**Task details**
The entries below contain a line with "[ML-r2SCAN+U] CaMo3(BO3)4 [C2, no." and a line with "GaHfV2; No. 225; ML-DFT (r2SCAN); 23". Retype exactly everything from the first down to the second, both included, and nothing else.
* * *
{"formula": "orthorhombic Ti13Sn2O30", "sg": "#47", "xc": "ML-r2SCAN", "mean atomic volume [Å3/atom]": 10.6}
{"formula": "orthorhombic C8H12N2O2Zn2", "sg": "#36", "xc": "ML-r2SCAN + spin-orbit coupling", "spin-splitting parameter α of the valence band [eV Å]": 0.0722}
{"formula": "Ti2Co3Cu3O16", "sg": "P63mc", "xc": "ML-r2SCAN+U", "m_dh* [mₑ]": 8.8}
{"formula": "cubic Rb3BiS3", "sg": "#198", "xc": "ML-r2SCAN+rVV10 and r2SCAN", "highest infrared intensity among the vibrational modes [km/mol]": 439}
{"formula": "orthorhombic SrYBe4NiO7", "sg": "#25", "xc": "ML-r2SCAN", "T_MF [K]": 71}
{"formula": "orthorhombic Ba2Ag2Pt6Au27", "sg": "#38", "xc": "ML-r2SCAN", "imaginary part of the interband dielectric function at 0.5 eV": 76}
{"formula": "Sr3InRhO6", "sg": "R-3c", "case": "Ti on O's site, in the growth that favours it most", "xc": "ML-r2SCAN with HSE06 band edges", "remark": "further charges may be stable", "formation energy (charge -1, Fermi level at VBM) [eV]": 9.23}
{"formula": "Zr4NiEu", "sg": "Cm", "xc": "ML-r2SCAN", "N(E_F) with SOC [per eV per atom]": 1.11}
{"formula": "orthorhombic Mo12Pd3As", "sg": "#47", "xc": "ML-r2SCAN", "highest spin moment in any atom-centred sphere [Bohr magnetons]": 0.44}
{"formula": "monoclinic Sr2SnAsP", "sg": "#11", "xc": "ML-HSEsol", "estimated direct gap E_g^dir [eV]": 1.06}
{"formula": "monoclinic LiGa2Ge2", "sg": "#8", "xc": "ML-r2SCAN", "reflectance at 650 nm [%]": 46.0}
{"formula": "monoclinic Sr2O(SO4)", "sg": "#12", "xc": "ML-r2SCAN", "m_dh* [mₑ]": 6.5}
Estimates, from a fitted model

ML-estimated bandgap [eV]:
Mg2Ge0.9Si0.1 | 0.70
CuMo2S8Tb | 1.30
Cs0.6H0.4I | 4.99
Al5As3Te3 | 1.83
Ca2Ti3GeO9 | 3.17
Cd0.95Co0.05Ga2O4 | 3.36
FeNdSe3 (Pnma, no. 62) | 0.55
InKSe6Sn2 | 1.82
Ca0.999Sm0.001MgSi2O6 | 7.91
Cs2TeMo2.97S0.03O12 | 3.13
AgBr3Rb2 | 3.91
YBi2O4 | 2.69
Mg0.88Mn0.12GeN2 | 3.35
H8SSb9 | 1.31
Ba3Cs2S12Se4 | 2.43
Ag1.84Cu0.16Se | 0.48
Ge2P2S | 1.64
CaPr2S4 | 2.57
MgTe0.9Se0.1 | 3.34
Ba3Er2(PO4)4 | 6.92
Na0.95Li0.05Cl | 8.33
Ge0.6Sn0.4S | 1.37
TlV2H5O8 | 2.87
Co4O7Sn | 1.87
MgZrB2N4 | 3.51
Cu2GeSe0.27S2.73 | 1.55
AgI0.97Br0.03 | 2.73
Y0.95Ho0.05CrO3 | 3.19
BaNaO4Pt | 1.59
Rb1.4Na0.6Se | 2.65
ordered Ba0.5Ca0.5Te | 3.30
Sc0.15B7.85H12CoS4 | 3.51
{"formula": "Sc3Ge4", "sg": "Cmcm", "xc": "ML-DFT (r2SCAN)", "compression modulus [GPa]": 90}
{"formula": "ZnGe4P7Au8", "sg": "I4/mmm, tetragonal", "xc": "ML-DFT (r2SCAN)", "unscreened plasma frequency [eV]": 3.94}
{"formula": "AlP/Ge0.96875Sn0.03125 on GaAs(110)", "xc": "ML-HSE06 with spin–orbit coupling", "remark": "this method failed a lab check", "hole barrier from AlP into Ge0.96875Sn0.03125 [eV]": -1.67}
{"formula": "Sr3Li2Ca3ZnSi2N8", "sg": "P-1", "xc": "ML-DFT (r2SCAN)", "estimated band gap E_g [eV]": 2.47}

triclinic Al₄Ga₂CoRh₅ [P1] by ML-r2SCAN => formation enthalpy -0.83 eV/atom
monoclinic CsHf₄O₇N [C2/c] by ML-PBEsol => formation enthalpy -3.03 eV/atom
Sc6Ni2Si [Immm] by ML-r2SCAN => formation enthalpy -0.44 eV/atom
ThOCl2 [P63/mmc] by ML-HSE06+D3 => formation enthalpy -3.11 eV/atom
tetragonal Hf₃Zr₃TaOs₂ [I4mm] by ML-r2SCAN => formation enthalpy -0.28 eV/atom
tetragonal Cs₂TlTe₂F₁₀ [P4/mbm] by ML-r2SCAN => formation enthalpy -2.33 eV/atom
Li2Cr2TiS6 [P-31m] by ML-r2SCAN => formation enthalpy -1.34 eV/atom
monoclinic Mn₅Ga [C2/m] by ML-r2SCAN => formation enthalpy -0.09 eV/atom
compound  theory  remark  separation work [J/m²]
film of cubic GeTe (111) on orthorhombic CaSc₂O₄ (100)  ML-r2SCAN+rVV10  this method failed a lab check  0.8
film of monoclinic Bi₂O₃ (010) on BiTaS₄ (010) [Pnna]  ML-r2SCAN+rVV10  this method failed a lab check  0.5
film of CsCl-type HoRh (110) on α-B₆O (0001)  ML-r2SCAN+rVV10  this method failed a lab check  3.7
P63/mmc MoTe2(0001) on R-3m CaCN2(11-20)  ML-r2SCAN+rVV10  this method failed a lab check  0.3
P4/nmm NdOBr(001) on P41212 TeO2(101)  ML-r2SCAN+rVV10  this method failed a lab check  0.2
film of defect chalcopyrite ZnIn₂Te₄ (100) on cubic InP (110), fit 2  ML-r2SCAN+rVV10  this method failed a lab check  0.4
film of cubic PbS (100) on trigonal BaMg₂Bi₂ (101̄1)  ML-r2SCAN+rVV10  this method failed a lab check  0.6
Pm-3n Nb3Sn(111) on P63/mmc WSe2(0001)  ML-r2SCAN+rVV10  this method failed a lab check  1.2
film of cubic LaS (100) on tetragonal VNi₃ (101)  ML-r2SCAN+rVV10  this method failed a lab check  2.6
film of hexagonal Cr₂AlC (0001) on wurtzite-derived Zn₂PN₃ (100)  ML-r2SCAN+rVV10  this method failed a lab check  2.6
film of tetragonal Bi₂O₂Te (103) on cubic SnF₃ (100)  ML-r2SCAN+rVV10  this method failed a lab check  0.5
film of monoclinic Ta₂Se₃ (101̄) on tetragonal CdSiAs₂ (101)  ML-r2SCAN+rVV10  this method failed a lab check  0.4
Pm-3m LaMg(100) on Pnma Sb2S3(101)  ML-r2SCAN+rVV10  this method failed a lab check  3.5
film of cubic RuS₂ (100) on tetragonal CaO₂ (001)  ML-r2SCAN+rVV10  this method failed a lab check  0.7
film of orthorhombic perovskite BaTiO₃ (010) on tetragonal PbClF (001), fit 2  ML-r2SCAN+rVV10  this method failed a lab check  0.7
film of hexagonal NbN (101̄1) on CsCl-type HoRh (110)  ML-r2SCAN+rVV10  this method failed a lab check  3.3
| Compound | Space group | Functional | Resistivity at 300 K [μΩ cm] |
|---|---|---|---|
| Y2HfIn | P4/mmm | ML-GGA-PBEsol | 59 |
| LuAl15CoIr2 | P4/mmm | ML-r²SCAN | 26.9 |
| Sc3Al4Cr9Ir12 | R3m | ML-r²SCAN | 110 |
| Zr2IrP | P21/m | ML-GGA-PBEsol | 47 |
| NiRuGe2 | Pmc21 | ML-GGA-PBEsol | 39.1 |
| Zr8C2Ba3 | C2/m | ML-r²SCAN | 151 |
| V3Ge2 | P4/mbm | ML-PBEsol+SOC | 120 |
| PTe | P63/mmc | ML-PBEsol+SOC | 23.7 |
| Nb4PC2 | Cmcm | ML-r²SCAN | 62 |
| La2Pd3Zn8Al6 | R-3m | ML-r²SCAN | 24.6 |
| HfVP2 | P2_1/m | ML-r²SCAN | 57 |
| Fe14NiIr | P3m1 | ML-GGA-PBEsol | 19.4 |
| Zr3Pd | Immm | ML-PBEsol+SOC | 44.2 |
| La2Mg17 | R-3m | ML-r²SCAN | 29.2 |
| Ba2Y3Ge9Se18 | P-6m2 | ML-r²SCAN | 151 |
| Sr5Cu3Ag4Sn6Au2 | P21/m | ML-r²SCAN | 30.3 |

Predictions of a model fitted to DFT.

When MoRhPd2 in P4mm is calculated with ML-r²SCAN, the elastic stiffness constant C66 is 55 GPa.

We ran ML-r²SCAN on Ti2ZnAg intermetallic in No. 123 and found that its elastic stiffness constant C66 is 59 GPa.

We ran ML-r²SCAN+rVV10 on ThBaP2S8 in No. 135 and found that its elastic stiffness constant C66 is 15 GPa.

When silver indium aluminum oxide (Ag2InAlO4) in No. 4 is calculated with ML-r²SCAN, the elastic stiffness constant C66 is 35 GPa.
orthorhombic LiPdCrO4 [Imma], Li vacancy hopping, ion charge: 2, path: the easiest
functional: ML-r2SCAN+U on a learned potential's paths
migration barrier: 0.76 eV

NaSc8ZnTe6 [P4mm], Te migration by the interstitial mechanism, path: the easiest
functional: ML-r2SCAN+rVV10 on a learned potential's paths
migration barrier: 0.74 eV

cubic AgAs [P2_13], Ag_{i} diffusion, path: the easiest
functional: ML-r2SCAN on a learned potential's paths
migration barrier: 0.05 eV

hexagonal Y3NiAlSe7 [P6_3], Se vacancy hopping, ion charge: -2, path: the easiest
functional: ML-r2SCAN on a learned potential's paths
migration barrier: 1.09 eV

orthorhombic Y2Ge [Imma], Ge_{i} diffusion, path: the easiest
functional: ML-r2SCAN on a learned potential's paths
migration barrier: 1.00 eV

cubic Ag3Al [Fm-3m], Ag vacancy hopping, path: the easiest
functional: ML-r2SCAN on a learned potential's paths
migration barrier: 0.30 eV

monoclinic Al3AsS3 [Cm], As vacancy hopping, ion charge: 2, path: the easiest
functional: ML-HSE06 on a learned potential's paths
migration barrier: 1.54 eV

orthorhombic Zr6Rh5Cu [Immm], Rh vacancy hopping, path: the easiest
functional: ML-r2SCAN on a learned potential's paths
migration barrier: 1.22 eV

orthorhombic Sc3Si2Te [Immm], Sc vacancy hopping, path: the easiest
functional: ML-r2SCAN+rVV10 on a learned potential's paths
migration barrier: 1.40 eV

rhombohedral Ba11NiRu4O16 [R-3], O vacancy hopping, path: the easiest
functional: ML-r2SCAN on a learned potential's paths
migration barrier: 1.29 eV

Ca5Si2As6 [Pbam], Ca migration by the vacancy mechanism, charge: 2, path: the easiest
functional: ML-HSE06 on a learned potential's paths
migration barrier: 0.57 eV

trigonal CsScSnCl6 [P312], Cs_{i} diffusion, ion charge: 1, path: the easiest
functional: ML-r2SCAN+rVV10 on a learned potential's paths
migration barrier: 0.43 eV

tetragonal CNTS (Cu2NiSnS4) [I-42m], Cu vacancy hopping, ion charge: 1, path: the easiest
functional: ML-r2SCAN on a learned potential's paths
migration barrier: 0.92 eV

monoclinic Bi2InS4F [P2], F_{i} diffusion, ion charge: -1, path: the easiest
functional: ML-r2SCAN on a learned potential's paths
migration barrier: 0.44 eV

hexagonal Ra4Ta2O9 [P6_3/m], Ra vacancy hopping, ion charge: 2, path: the easiest
functional: ML-HSE06 on a learned potential's paths
migration barrier: 1.03 eV

cubic Ra2LaSbO6 [Fm-3m], Ra vacancy hopping, ion charge: 2, path: the easiest
functional: ML-HSE06 on a learned potential's paths
migration barrier: 2.81 eV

# Output of a DFT surrogate for possibly hypothetical materials

We ran ML-HSE06+SOC on the Cd0.4375Zn0.5625S/Ge heterojunction, (001) orientation, at the in-plane lattice constant of Al0.0625Ga0.9375As (remark: this method failed a lab check) and found that its electron barrier from the first layer into the second is 0.16 eV.

When amorphous SiO2/HfO2 with an oxide layer of 50% Sc and 50% Yb is calculated with ML-DFT (r2SCAN) (remark: a learned potential made the glass; this method failed a lab check; the HfO2 is largely crystalline), the threshold shift is -0.179 V.

We ran ML-DFT (r2SCAN) on a pair of Ga_Sn and Sn_Ga antisite defects in SnGaRh2 (Fm-3m, cubic) (charge: 0) and found that its energy to exchange two nearby atoms is 0.08 eV.

When Fe incorporated on the Mg sublattice in MgNaAs (P4/nmm, tetragonal) is calculated with ML-r²SCAN with HSE06 band edges (remark: further charges may be stable), the transition level above valence band (0/-1) is 1.66 eV.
yttrium nickel hafnium nitride Y<sub>3</sub>NiHfN<sub>5</sub> [R3m, rhombohedral] by ML-DFT (r2SCAN) (remark: without LO-TO splitting) => ω<sub>max</sub>(Γ) 648 cm⁻¹
Hf6C5N [C2/m] by ML-DFT (r2SCAN) (remark: without LO-TO splitting) => ω<sub>max</sub>(Γ) 696 cm⁻¹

ML estimates

ML-r²SCAN predicts that Co3Ba2Al9 (P63/mmc) has a shear modulus of 50 GPa.

an ML model of the study of a defect (r²SCAN, against HSE06's band edges) gives the H_i defect in LiAlAs4 (F222) (remark: further charges may be stable) a defect's formation energy in mid-gap, under the growth that favours it of 1.46 eV.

Neural-network predictions for possibly hypothetical materials.

CuZn(110) deposited on TiAl-terminated Ti3AlC(001) / ML-r²SCAN+rVV10 (remark: this method failed a lab check) / ideal work of separation (W_sep) 2.79 J/m²
bismuth(0001) deposited on lithium niobate (11−20) / ML-r²SCAN+rVV10 (remark: this method failed a lab check) / ideal work of separation (W_sep) 0.31 J/m²
Pt3Sn(111) on CdF2(110) (fluorite structure) / ML-r²SCAN+rVV10 (remark: this method failed a lab check) / ideal work of separation (W_sep) 1.02 J/m²
AgMg(110) deposited on Mo-terminated trimolybdenum silicide (110) / ML-r²SCAN+rVV10 (remark: this method failed a lab check) / ideal work of separation (W_sep) 2.81 J/m²
titanium(0001) deposited on zinc gallate (001) / ML-r²SCAN+rVV10 (remark: this method failed a lab check) / ideal work of separation (W_sep) 3.28 J/m²
ruthenium(0001) deposited on Si-terminated titanium silicon carbide (0001) / ML-r²SCAN+rVV10 (remark: this method failed a lab check) / ideal work of separation (W_sep) 4.85 J/m²
bismuth(0001) deposited on BaO-terminated barium zirconate (001) / ML-r²SCAN+rVV10 (remark: this method failed a lab check) / ideal work of separation (W_sep) 0.32 J/m²
platinum(001) deposited on molybdenum diboride (10−14) / ML-r²SCAN+rVV10 (remark: this method failed a lab check) / ideal work of separation (W_sep) 4.45 J/m²
AgMg(110) deposited on lithium phosphate (110) / ML-r²SCAN+rVV10 (remark: this method failed a lab check) / ideal work of separation (W_sep) 0.46 J/m²
platinum(001) deposited on Al-terminated Ta2AlC(0001) / ML-r²SCAN+rVV10 (remark: this method failed a lab check) / ideal work of separation (W_sep) 5.41 J/m²
ruthenium(0001) deposited on tantalum monoboride (101) / ML-r²SCAN+rVV10 (remark: this method failed a lab check) / ideal work of separation (W_sep) 4.97 J/m²
aluminum(111) deposited on tungsten dioxide (111) / ML-r²SCAN+rVV10 (remark: this method failed a lab check) / ideal work of separation (W_sep) 1.68 J/m²
RuAl(110) on Si2N2O(010) (sinoite structure) / ML-r²SCAN+rVV10 (remark: this method failed a lab check) / ideal work of separation (W_sep) 2.39 J/m²
iron(110) deposited on lead fluoride (111) / ML-r²SCAN+rVV10 (remark: this method failed a lab check) / ideal work of separation (W_sep) 1.00 J/m²
niobium(110) deposited on SrVO3(110) / ML-r²SCAN+rVV10 (remark: this method failed a lab check) / ideal work of separation (W_sep) 2.60 J/m²
ruthenium(0001) deposited on magnesium oxide (110) / ML-r²SCAN+rVV10 (remark: this method failed a lab check) / ideal work of separation (W_sep) 2.16 J/m²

LaAcN2 [Cm, #8] by ML-DFT-r2SCAN => highest phonon frequency 491 cm-1
BaCuO3 [Pnma, #62] by ML-DFT-r2SCAN => highest phonon frequency 699 cm-1
AlCuAgTe3PS [P-1, #2] by ML-DFT-r2SCAN => highest phonon frequency 467 cm-1
LiWO3 [P1, #1] by ML-r²SCAN+U => highest phonon frequency 865 cm-1
SrHo2Al2O7 [I4/mmm, #139] by ML-DFT-r2SCAN => highest phonon frequency 840 cm-1
In2S5 [I4/m, #87] by ML-r²SCAN+rVV10 => highest phonon frequency 408 cm-1
NiRh2IrO6 [R3] by ML-DFT-r2SCAN => highest phonon frequency 648 cm-1
BaS2O5 [P21/c] by ML-DFT-r2SCAN => highest phonon frequency 1175 cm-1
Y3Mg6Ag3Te4S8 [Amm2, #38] by ML-DFT-r2SCAN => highest phonon frequency 392 cm-1
BaPd2 [P6/mmm, #191] by ML-DFT-r2SCAN => highest phonon frequency 170 cm-1
Sr5Ga4TeO14 [P4/mnc, #128] by ML-DFT-r2SCAN => highest phonon frequency 817 cm-1
SrNiZnF6 [P1] by ML-r²SCAN+U => highest phonon frequency 518 cm-1
Mg2FeAsO6 [R3, #146] by ML-r²SCAN+U => highest phonon frequency 745 cm-1
YCo3O6 [C2/c] by ML-DFT-r2SCAN => highest phonon frequency 730 cm-1
CaLaCrTiO6 [P21, #4] by ML-r²SCAN+U => highest phonon frequency 792 cm-1
NiPd3Se4 [P42/m] by ML-DFT-r2SCAN => highest phonon frequency 286 cm-1
AgSnAs [C2] by ML-DFT-r2SCAN => highest phonon frequency 223 cm-1
strontium diselenite (SrSe2O5) [Pbcn, #60] by ML-DFT-r2SCAN => highest phonon frequency 907 cm-1
Ba2YTlS5 [Cmc21, #36] by ML-r²SCAN+rVV10 => highest phonon frequency 339 cm-1
PbTi(PO4)2 [C2/c, #15] by ML-DFT-r2SCAN => highest phonon frequency 1213 cm-1
CaMnB2O5 [P-1, #2] by ML-r²SCAN+U => highest phonon frequency 1496 cm-1
Ti2Nb3C [P-1, #2] by ML-DFT-r2SCAN => highest phonon frequency 601 cm-1
BiCl3 [P-31m] by ML-r²SCAN+rVV10 => highest phonon frequency 258 cm-1
AgCa2AlS4 [I-42m, #121] by ML-DFT-r2SCAN => highest phonon frequency 480 cm-1
YMnInS3 [Pnma] by ML-DFT-r2SCAN => highest phonon frequency 345 cm-1
BaBiO2I [Cmcm, #63] by ML-DFT-r2SCAN => highest phonon frequency 547 cm-1
ErHF [R-3m, #166] by ML-r²SCAN+rVV10 => highest phonon frequency 1427 cm-1
AgAuS4 [P2/c, #13] by ML-DFT-r2SCAN => highest phonon frequency 463 cm-1
In2Te5 [Cc] by ML-r²SCAN+rVV10 => highest phonon frequency 196 cm-1
CaH2Te4O12 [P21/c, #14] by ML-DFT-r2SCAN => highest phonon frequency 3253 cm-1
RbNd2CuS4 [Cmcm, #63] by ML-DFT-r2SCAN => highest phonon frequency 327 cm-1
BGaP2 [P-4m2] by ML-DFT-r2SCAN => highest phonon frequency 727 cm-1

Properties predicted by machine learning for materials that may not exist (not simulated directly)

- SnRhF6 [C2/m]: ML-r²SCAN+rVV10 average electron effective mass 2.7 m₀
- ScPt/AlGaN2(000-1): ML-r²SCAN with HSE06 band edges (remark: this method failed a lab check) Φ_Bn 1.7 eV
- SnBaSi3O9 [P-6c2, #188], H interstitial (H_{i}), in the growth environment that most promotes this defect: ML-r²SCAN with HSE06 band edges (remark: further charges may be stable) ΔH_f (E_F = E_VBM + E_g/2) 0.9 eV
- Sn [I41/amd, #141], W at infinite dilution: ML-r²SCAN solution energy E_sol (elemental solute reference) 3.1 eV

Estimates, from a fitted model

ML-estimated band-gap energy [eV]:
InAs0.17P0.83 1.2
Na2PrZnP3O7 5.3
Si0.98Ge0.02O2 8.5
Mn0.7Zn0.3GeN2 2.6
Cd3TlS4Cl 2.3
Ba0.4Sr0.6CuTeF (P4/nmm, tetragonal) 2.4
CsPrIn4Te6S2 1.4
Li0.96Cr0.04MgBi 0.30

Neural-network predictions for possibly hypothetical materials.

We ran ML-r2SCAN meta-GGA on a-ZrO2 with a MoIr overlayer (remark: a learned potential made the glass; this method failed a lab check) and found that its effective work function is 4.3 eV. When crystalline W3HfC4 on amorphous HfO2 is calculated with ML-r2SCAN meta-GGA (remark: a learned potential made the glass; this method failed a lab check), the effective work function is 4.0 eV.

ML estimates (not simulated directly).

[ML-r2SCAN+U] CaMo3(BO3)4 [C2, no. 5]: slope of ln(magnetic moment) vs. ln(volume) = 0.2
[ML-DFT (r2SCAN)] Ca2Mg2EuCu3O8 [P4/mmm]: slope of ln(magnetic moment) vs. ln(volume) = 0.1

Estimates from a network trained on simulations for materials that may not exist (not simulated directly).

formula; space group; theory; interband ε2 (0.75 eV)
GaHfV2; No. 225; ML-DFT (r2SCAN); 23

{"formula": "YI3 (yttrium triiodide)", "sg": "R-3c, #167", "xc": "ML-r2SCAN", "remark": "without LO-TO splitting", "highest zone-center phonon [cm-1]": 182}
{"formula": "RhSbSe", "sg": "Pca21, #29", "xc": "ML-r2SCAN", "electron effective mass [m_e]": 0.88}
{"formula": "Na3Mg4Cd2As5", "sg": "P-1, #2", "case": "(1-10)-oriented surface, from the bulk band edges", "xc": "ML-r²SCAN+rVV10", "ionization potential [eV]": 3.80}
{"formula": "Fd-3m LaPt2(111) on P21/m Ir4Si5(001)", "xc": "ML-r²SCAN+rVV10", "remark": "this method failed a lab check", "work of separation [J/m²]": 3.34}
{"formula": "perovskite calcium iridate", "xc": "ML-r2SCAN", "plasma frequency [eV]": 1.92}
{"formula": "Co(0001)–Ta2O5(110) interface", "xc": "ML-r²SCAN+rVV10 with HSE06 band edges", "electron barrier [eV]": 1.75}
{"formula": "KF(100)/AgInS2(110) interface", "xc": "ML-r²SCAN+rVV10 with HSE06 band edges", "valence offset (film less substrate) [eV]": -3.37}
{"formula": "Rb2Ba3Na3Tm3As2Se15", "sg": "C2, #5", "case": "vanadium atom occupying a Tm lattice site", "xc": "ML-r²SCAN+rVV10 with HSE06 band edges", "remark": "further charges may be stable; 4f levels left out", "transition level above valence band (+1/0) [eV]": 0.52}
* * *
**Solution for this problem**
[ML-r2SCAN+U] CaMo3(BO3)4 [C2, no. 5]: slope of ln(magnetic moment) vs. ln(volume) = 0.2
[ML-DFT (r2SCAN)] Ca2Mg2EuCu3O8 [P4/mmm]: slope of ln(magnetic moment) vs. ln(volume) = 0.1

Estimates from a network trained on simulations for materials that may not exist (not simulated directly).

formula; space group; theory; interband ε2 (0.75 eV)
GaHfV2; No. 225; ML-DFT (r2SCAN); 23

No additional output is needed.